- Task goal -
Beginning with the line below that contains "[ML-r2SCAN+rVV10] amorphous (Al2O3)0.527(TiO2)0.321(SrO)0.153" and ending with the line that contains "[ML-r2SCAN+rVV10] amorphous Si39Te43Se18", copy every line exactly. Copy nothing else.

== Segment start ==

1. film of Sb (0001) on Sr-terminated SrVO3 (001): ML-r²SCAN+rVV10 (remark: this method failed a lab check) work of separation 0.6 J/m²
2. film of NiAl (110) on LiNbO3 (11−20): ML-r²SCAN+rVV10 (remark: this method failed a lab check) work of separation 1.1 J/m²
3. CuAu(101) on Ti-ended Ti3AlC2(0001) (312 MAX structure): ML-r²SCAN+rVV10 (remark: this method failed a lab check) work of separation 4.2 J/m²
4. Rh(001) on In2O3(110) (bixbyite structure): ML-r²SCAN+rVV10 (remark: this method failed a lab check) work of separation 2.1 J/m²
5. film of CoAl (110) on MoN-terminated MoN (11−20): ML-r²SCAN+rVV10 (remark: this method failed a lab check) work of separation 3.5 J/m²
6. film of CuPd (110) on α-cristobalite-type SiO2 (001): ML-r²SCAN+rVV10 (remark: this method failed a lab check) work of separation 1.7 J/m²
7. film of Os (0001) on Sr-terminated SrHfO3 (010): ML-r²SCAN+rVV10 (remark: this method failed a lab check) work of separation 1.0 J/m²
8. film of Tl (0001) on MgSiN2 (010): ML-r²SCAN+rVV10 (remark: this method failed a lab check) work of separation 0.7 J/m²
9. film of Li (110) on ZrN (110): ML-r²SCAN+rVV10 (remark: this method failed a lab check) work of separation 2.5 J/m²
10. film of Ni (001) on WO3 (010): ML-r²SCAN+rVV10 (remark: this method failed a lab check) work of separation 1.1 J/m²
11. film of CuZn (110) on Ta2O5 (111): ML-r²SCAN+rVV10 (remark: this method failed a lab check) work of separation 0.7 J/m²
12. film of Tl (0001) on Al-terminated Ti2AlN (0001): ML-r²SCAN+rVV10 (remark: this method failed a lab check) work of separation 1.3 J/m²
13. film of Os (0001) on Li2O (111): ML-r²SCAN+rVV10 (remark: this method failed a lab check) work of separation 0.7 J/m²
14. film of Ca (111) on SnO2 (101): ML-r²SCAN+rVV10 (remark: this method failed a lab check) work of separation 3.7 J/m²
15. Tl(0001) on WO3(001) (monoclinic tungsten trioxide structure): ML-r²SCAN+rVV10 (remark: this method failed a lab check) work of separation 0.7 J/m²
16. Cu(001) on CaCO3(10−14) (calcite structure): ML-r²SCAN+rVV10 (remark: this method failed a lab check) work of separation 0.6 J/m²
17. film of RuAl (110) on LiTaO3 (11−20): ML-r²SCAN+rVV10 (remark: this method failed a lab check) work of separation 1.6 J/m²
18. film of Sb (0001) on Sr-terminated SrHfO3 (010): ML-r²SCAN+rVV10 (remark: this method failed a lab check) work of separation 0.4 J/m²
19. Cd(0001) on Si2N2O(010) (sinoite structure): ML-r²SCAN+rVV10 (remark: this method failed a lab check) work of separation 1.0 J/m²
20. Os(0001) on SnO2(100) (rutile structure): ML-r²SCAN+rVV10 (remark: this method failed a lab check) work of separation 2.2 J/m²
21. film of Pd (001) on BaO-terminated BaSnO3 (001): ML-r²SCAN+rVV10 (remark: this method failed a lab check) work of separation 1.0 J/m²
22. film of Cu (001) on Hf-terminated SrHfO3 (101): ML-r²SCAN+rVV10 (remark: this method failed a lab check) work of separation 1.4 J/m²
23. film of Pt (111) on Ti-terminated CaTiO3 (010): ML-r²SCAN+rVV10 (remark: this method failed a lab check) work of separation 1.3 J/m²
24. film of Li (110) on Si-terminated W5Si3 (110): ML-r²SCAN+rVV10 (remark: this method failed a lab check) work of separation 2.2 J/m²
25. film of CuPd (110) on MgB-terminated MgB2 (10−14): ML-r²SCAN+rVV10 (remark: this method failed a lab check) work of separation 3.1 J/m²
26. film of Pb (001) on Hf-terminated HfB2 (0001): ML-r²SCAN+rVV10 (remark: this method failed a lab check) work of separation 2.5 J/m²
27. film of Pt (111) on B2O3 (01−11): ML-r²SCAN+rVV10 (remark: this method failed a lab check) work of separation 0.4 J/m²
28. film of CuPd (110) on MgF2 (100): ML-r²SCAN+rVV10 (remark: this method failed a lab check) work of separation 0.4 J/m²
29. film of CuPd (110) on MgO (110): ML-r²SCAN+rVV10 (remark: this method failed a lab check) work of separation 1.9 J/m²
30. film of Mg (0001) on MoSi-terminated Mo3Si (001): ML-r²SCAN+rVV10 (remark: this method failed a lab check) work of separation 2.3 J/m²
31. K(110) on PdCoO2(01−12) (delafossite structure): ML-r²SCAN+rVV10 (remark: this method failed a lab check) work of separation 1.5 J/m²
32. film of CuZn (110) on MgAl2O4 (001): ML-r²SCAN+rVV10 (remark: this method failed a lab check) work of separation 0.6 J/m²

== Segment end ==
== Segment start ==

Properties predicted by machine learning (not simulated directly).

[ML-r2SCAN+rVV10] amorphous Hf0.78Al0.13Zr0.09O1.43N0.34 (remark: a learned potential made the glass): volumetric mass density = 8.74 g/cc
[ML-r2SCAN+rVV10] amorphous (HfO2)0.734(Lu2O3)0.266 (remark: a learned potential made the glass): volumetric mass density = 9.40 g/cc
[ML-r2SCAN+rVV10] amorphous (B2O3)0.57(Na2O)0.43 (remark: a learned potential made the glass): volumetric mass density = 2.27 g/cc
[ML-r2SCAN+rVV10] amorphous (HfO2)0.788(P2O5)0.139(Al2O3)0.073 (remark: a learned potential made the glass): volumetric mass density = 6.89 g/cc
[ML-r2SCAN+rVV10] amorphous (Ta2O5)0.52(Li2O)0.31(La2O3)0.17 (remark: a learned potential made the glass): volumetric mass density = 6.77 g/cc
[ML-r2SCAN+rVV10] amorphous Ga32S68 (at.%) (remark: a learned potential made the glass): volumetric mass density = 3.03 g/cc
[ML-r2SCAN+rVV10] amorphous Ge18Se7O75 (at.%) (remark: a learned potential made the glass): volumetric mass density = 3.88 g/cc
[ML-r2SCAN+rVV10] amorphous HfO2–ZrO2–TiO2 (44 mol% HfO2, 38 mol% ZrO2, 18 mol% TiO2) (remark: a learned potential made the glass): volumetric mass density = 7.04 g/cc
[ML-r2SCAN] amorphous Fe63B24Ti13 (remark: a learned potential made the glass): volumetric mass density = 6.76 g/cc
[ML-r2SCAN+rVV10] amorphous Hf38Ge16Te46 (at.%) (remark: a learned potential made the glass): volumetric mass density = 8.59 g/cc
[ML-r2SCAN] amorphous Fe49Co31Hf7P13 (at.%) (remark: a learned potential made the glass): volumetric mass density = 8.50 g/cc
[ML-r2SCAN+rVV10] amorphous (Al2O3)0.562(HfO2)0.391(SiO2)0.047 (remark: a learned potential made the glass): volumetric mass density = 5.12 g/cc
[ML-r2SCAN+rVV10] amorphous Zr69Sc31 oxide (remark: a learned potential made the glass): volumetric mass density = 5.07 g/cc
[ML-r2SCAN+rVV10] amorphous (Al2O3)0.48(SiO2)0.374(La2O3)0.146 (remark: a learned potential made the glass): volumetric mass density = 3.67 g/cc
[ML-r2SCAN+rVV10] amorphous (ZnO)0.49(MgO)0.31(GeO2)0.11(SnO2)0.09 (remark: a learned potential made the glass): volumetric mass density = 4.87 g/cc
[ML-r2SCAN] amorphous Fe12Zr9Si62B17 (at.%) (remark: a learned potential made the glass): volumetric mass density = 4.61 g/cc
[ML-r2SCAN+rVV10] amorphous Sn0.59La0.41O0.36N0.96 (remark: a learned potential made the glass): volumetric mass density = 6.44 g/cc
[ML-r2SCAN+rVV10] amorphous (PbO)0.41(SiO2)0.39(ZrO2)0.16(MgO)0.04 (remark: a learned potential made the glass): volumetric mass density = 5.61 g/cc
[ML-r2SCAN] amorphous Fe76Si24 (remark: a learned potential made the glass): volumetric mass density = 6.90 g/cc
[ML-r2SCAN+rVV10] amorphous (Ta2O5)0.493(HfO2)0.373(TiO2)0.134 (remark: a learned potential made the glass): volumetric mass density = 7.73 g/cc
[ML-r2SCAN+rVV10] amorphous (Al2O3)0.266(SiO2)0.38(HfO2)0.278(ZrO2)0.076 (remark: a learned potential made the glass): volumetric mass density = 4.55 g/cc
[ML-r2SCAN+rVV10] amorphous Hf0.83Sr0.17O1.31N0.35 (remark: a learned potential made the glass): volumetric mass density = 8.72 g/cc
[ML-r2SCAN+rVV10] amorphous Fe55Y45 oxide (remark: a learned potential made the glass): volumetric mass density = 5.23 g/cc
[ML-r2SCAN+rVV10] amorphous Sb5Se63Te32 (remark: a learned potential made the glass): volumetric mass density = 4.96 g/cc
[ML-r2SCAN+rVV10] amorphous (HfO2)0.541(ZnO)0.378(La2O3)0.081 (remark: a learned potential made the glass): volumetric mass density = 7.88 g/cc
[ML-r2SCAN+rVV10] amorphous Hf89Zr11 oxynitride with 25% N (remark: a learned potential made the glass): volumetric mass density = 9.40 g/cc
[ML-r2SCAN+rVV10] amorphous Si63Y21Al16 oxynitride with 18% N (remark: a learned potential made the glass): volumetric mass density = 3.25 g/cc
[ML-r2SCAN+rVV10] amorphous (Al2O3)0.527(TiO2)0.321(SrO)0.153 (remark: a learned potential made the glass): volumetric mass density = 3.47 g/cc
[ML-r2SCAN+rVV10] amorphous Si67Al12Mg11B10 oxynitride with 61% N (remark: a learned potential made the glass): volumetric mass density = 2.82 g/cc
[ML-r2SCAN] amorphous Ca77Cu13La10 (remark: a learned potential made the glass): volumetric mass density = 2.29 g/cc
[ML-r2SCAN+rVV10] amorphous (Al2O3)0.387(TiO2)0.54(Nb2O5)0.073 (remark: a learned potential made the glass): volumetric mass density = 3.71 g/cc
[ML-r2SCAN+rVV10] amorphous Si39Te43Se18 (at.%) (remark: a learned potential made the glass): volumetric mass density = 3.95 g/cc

== Segment end ==
== Segment start ==

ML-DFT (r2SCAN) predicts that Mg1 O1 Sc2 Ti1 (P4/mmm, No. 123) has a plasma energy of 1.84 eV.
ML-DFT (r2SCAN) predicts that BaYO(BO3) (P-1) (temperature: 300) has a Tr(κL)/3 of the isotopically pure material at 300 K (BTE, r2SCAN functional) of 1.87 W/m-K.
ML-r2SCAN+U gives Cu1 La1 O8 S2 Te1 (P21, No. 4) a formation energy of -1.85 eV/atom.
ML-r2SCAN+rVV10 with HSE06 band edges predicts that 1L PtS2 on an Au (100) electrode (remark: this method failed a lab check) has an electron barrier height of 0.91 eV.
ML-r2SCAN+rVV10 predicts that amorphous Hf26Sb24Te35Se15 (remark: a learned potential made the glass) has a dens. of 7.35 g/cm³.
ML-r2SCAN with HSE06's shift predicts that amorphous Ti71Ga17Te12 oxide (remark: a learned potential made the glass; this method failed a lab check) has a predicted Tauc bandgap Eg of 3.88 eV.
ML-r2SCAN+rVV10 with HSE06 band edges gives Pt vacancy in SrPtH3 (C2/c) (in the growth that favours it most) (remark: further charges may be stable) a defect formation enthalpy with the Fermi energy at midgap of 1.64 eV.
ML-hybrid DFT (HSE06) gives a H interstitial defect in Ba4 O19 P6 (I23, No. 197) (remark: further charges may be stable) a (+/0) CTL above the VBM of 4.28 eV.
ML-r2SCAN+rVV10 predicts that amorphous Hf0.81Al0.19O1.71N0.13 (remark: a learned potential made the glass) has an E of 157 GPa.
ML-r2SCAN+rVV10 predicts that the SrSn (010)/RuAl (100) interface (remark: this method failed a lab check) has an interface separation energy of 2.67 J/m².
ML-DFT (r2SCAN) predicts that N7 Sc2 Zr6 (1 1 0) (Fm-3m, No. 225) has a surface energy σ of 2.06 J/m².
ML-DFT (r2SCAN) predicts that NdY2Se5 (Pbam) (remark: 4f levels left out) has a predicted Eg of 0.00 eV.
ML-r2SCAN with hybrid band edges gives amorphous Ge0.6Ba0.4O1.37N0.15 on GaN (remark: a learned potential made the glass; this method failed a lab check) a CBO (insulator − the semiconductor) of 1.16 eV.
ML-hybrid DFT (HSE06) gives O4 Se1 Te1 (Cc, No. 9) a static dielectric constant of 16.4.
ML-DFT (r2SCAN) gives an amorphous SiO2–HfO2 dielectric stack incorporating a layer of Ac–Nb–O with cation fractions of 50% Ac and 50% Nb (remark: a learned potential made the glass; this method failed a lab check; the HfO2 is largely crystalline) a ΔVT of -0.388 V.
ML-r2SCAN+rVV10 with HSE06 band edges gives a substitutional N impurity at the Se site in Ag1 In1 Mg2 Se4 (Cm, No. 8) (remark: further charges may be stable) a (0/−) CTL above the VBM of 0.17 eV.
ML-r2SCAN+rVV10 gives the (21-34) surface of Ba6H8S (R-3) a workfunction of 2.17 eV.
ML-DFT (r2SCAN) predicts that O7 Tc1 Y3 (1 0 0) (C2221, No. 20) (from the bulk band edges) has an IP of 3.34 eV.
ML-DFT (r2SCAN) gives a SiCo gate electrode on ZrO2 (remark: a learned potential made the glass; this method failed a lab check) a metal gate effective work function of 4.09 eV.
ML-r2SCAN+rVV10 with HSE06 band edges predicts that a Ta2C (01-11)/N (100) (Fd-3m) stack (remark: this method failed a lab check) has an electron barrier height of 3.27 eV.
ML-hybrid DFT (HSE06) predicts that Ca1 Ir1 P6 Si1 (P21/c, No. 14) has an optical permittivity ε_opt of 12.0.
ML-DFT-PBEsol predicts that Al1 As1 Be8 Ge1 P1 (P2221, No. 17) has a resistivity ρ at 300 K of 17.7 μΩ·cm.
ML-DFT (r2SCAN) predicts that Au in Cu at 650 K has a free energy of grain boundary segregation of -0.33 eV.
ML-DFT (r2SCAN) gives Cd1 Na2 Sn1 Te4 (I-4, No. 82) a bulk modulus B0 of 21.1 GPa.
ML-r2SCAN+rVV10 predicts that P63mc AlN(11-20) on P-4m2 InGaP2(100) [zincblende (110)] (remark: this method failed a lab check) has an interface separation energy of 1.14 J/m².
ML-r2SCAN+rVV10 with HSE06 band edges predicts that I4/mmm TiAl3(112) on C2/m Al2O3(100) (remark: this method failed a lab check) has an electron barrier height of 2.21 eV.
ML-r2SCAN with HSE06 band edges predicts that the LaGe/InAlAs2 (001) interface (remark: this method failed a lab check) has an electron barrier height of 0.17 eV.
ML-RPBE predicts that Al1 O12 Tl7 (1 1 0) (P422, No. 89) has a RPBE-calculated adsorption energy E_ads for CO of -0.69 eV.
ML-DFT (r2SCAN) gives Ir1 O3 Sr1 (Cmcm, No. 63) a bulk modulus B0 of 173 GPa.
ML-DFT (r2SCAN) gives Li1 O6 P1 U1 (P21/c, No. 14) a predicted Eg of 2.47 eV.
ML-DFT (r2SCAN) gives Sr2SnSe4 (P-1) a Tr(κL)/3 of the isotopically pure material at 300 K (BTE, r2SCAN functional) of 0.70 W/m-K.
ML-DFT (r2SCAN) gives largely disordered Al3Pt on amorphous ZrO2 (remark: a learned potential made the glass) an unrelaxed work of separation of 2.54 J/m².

== Segment end ==

- Answer for the task -
[ML-r2SCAN+rVV10] amorphous (Al2O3)0.527(TiO2)0.321(SrO)0.153 (remark: a learned potential made the glass): volumetric mass density = 3.47 g/cc
[ML-r2SCAN+rVV10] amorphous Si67Al12Mg11B10 oxynitride with 61% N (remark: a learned potential made the glass): volumetric mass density = 2.82 g/cc
[ML-r2SCAN] amorphous Ca77Cu13La10 (remark: a learned potential made the glass): volumetric mass density = 2.29 g/cc
[ML-r2SCAN+rVV10] amorphous (Al2O3)0.387(TiO2)0.54(Nb2O5)0.073 (remark: a learned potential made the glass): volumetric mass density = 3.71 g/cc
[ML-r2SCAN+rVV10] amorphous Si39Te43Se18 (at.%) (remark: a learned potential made the glass): volumetric mass density = 3.95 g/cc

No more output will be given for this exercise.